Work through the data below and copy out every line where "compound" is found.
|---|
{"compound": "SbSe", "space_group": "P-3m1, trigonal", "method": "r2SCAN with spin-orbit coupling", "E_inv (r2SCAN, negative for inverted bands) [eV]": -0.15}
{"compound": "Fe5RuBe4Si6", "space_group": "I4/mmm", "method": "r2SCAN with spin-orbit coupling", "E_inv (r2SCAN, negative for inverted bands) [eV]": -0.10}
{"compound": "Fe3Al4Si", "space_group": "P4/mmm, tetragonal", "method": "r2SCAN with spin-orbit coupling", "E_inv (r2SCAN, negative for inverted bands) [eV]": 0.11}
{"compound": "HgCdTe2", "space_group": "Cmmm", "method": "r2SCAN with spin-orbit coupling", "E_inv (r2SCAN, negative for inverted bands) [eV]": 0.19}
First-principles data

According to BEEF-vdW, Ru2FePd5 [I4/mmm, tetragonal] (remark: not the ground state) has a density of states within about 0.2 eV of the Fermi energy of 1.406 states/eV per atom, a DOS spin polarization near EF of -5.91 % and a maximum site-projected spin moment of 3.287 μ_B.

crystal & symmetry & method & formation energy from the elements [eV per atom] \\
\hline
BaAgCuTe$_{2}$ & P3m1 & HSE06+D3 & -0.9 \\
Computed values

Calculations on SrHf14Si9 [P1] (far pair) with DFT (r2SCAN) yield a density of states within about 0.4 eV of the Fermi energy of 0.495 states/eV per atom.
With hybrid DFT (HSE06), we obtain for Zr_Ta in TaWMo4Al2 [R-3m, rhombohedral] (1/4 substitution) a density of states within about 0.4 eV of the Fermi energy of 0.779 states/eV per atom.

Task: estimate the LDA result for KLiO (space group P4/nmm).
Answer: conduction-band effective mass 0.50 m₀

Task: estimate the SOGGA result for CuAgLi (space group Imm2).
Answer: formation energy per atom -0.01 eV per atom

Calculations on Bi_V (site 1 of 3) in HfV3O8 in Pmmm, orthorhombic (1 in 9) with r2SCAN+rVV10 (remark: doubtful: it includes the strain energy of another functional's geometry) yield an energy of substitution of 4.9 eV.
|---|
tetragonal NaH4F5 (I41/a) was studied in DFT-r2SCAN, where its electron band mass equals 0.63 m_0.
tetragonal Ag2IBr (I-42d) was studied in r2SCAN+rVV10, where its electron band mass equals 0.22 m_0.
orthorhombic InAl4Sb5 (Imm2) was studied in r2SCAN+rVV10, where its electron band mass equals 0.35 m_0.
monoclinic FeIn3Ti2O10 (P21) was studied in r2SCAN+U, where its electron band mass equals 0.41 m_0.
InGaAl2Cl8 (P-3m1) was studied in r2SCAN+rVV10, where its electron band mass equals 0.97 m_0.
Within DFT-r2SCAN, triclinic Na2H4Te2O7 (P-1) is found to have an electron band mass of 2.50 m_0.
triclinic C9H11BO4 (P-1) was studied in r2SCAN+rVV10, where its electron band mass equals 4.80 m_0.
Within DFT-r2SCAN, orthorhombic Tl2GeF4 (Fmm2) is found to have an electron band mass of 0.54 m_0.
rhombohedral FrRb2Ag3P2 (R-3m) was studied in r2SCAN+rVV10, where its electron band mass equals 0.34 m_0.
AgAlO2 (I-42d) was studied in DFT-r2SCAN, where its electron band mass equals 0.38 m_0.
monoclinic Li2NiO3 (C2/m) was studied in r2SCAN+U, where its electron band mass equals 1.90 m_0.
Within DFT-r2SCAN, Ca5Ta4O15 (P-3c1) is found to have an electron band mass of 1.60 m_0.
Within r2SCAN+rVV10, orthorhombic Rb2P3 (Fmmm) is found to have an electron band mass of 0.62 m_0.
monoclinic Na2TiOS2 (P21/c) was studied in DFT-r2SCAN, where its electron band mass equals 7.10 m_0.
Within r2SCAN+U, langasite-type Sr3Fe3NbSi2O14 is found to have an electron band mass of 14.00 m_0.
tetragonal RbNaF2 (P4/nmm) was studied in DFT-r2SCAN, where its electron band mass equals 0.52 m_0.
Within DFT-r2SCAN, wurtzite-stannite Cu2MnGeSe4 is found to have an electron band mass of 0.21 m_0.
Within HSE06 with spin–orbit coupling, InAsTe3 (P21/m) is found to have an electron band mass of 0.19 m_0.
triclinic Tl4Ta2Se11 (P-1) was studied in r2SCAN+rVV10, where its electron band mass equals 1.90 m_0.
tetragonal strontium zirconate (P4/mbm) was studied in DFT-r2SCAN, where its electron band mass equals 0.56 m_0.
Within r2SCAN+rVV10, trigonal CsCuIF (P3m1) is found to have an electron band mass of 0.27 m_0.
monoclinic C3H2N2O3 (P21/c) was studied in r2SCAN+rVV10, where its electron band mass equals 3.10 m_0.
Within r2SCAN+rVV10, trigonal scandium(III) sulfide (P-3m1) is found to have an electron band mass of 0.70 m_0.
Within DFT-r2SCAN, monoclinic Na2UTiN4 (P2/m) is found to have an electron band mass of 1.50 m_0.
|---|
Problem solution:
{"compound": "SbSe", "space_group": "P-3m1, trigonal", "method": "r2SCAN with spin-orbit coupling", "E_inv (r2SCAN, negative for inverted bands) [eV]": -0.15}
{"compound": "Fe5RuBe4Si6", "space_group": "I4/mmm", "method": "r2SCAN with spin-orbit coupling", "E_inv (r2SCAN, negative for inverted bands) [eV]": -0.10}
{"compound": "Fe3Al4Si", "space_group": "P4/mmm, tetragonal", "method": "r2SCAN with spin-orbit coupling", "E_inv (r2SCAN, negative for inverted bands) [eV]": 0.11}
{"compound": "HgCdTe2", "space_group": "Cmmm", "method": "r2SCAN with spin-orbit coupling", "E_inv (r2SCAN, negative for inverted bands) [eV]": 0.19}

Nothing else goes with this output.